[What you should do]
When the word "energy" shows up in a line of the records below, copy that line.

[Saved entries]
──────────

{"compound": "Ti2GdLaO7", "space_group": "P2_1", "system": "neutral V_O, O-rich", "method": "ML-r2SCAN+U", "formation energy E_f [eV]": 5.61}
{"compound": "Ba2Y2S5", "space_group": "P2/m", "system": "at 300 K", "method": "ML-r2SCAN+rVV10", "k_L (no isotope scattering) [W/mK]": 3.13}
{"compound": "CdGeN2", "space_group": "I-42d", "system": "Cd migration by the vacancy mechanism, charge: 2, path: the easiest", "method": "ML-HSE06 on a learned potential's paths", "barrier height for migration [eV]": 1.16}
{"compound": "Ag3RhV2O8(001) slab", "space_group": "C2/m", "system": "from the bulk band edges", "method": "ML-r²SCAN", "ionisation energy [eV]": 5.50}
{"compound": "Eu2Mo3O12", "space_group": "C2/c", "system": "(201) surface", "method": "ML-r²SCAN", "surface energy [J/m²]": 0.51}
{"compound": "Cu3La2Si", "space_group": "Fmmm", "method": "ML-r²SCAN", "ω_p [eV]": 2.82}
{"compound": "amorphous 95.3HfO2·4.7B2O3", "method": "ML-r2SCAN+rVV10", "remark": "a learned potential made the glass", "modulus of elasticity [GPa]": 146}
{"compound": "La3Ge", "space_group": "Pm-3m", "system": "neutral V_La, La-rich", "method": "ML-r²SCAN", "formation energy E_f [eV]": 0.65}
{"compound": "Fe6Co10Si2Ni4Ge3", "space_group": "R3m", "method": "ML-r²SCAN", "modulus of rigidity (G) [GPa]": 93}
{"compound": "H2VSeS2", "space_group": "P-1", "method": "ML-r2SCAN+rVV10", "hole eff. mass [mₑ]": 3.8}
{"compound": "amorphous Si0.97Ta0.03O1.541N0.316", "method": "ML-r²SCAN", "remark": "a learned potential made the glass", "estimated E_gap (incl. tail states) [eV]": 3.29}
{"compound": "BiAg2Cs4Sb", "space_group": "Amm2", "method": "ML-HSE", "estimated VBM–CBM gap [eV]": 1.57}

──────────

[Finished exercise]
{"compound": "Ti2GdLaO7", "space_group": "P2_1", "system": "neutral V_O, O-rich", "method": "ML-r2SCAN+U", "formation energy E_f [eV]": 5.61}
{"compound": "Ag3RhV2O8(001) slab", "space_group": "C2/m", "system": "from the bulk band edges", "method": "ML-r²SCAN", "ionisation energy [eV]": 5.50}
{"compound": "Eu2Mo3O12", "space_group": "C2/c", "system": "(201) surface", "method": "ML-r²SCAN", "surface energy [J/m²]": 0.51}
{"compound": "La3Ge", "space_group": "Pm-3m", "system": "neutral V_La, La-rich", "method": "ML-r²SCAN", "formation energy E_f [eV]": 0.65}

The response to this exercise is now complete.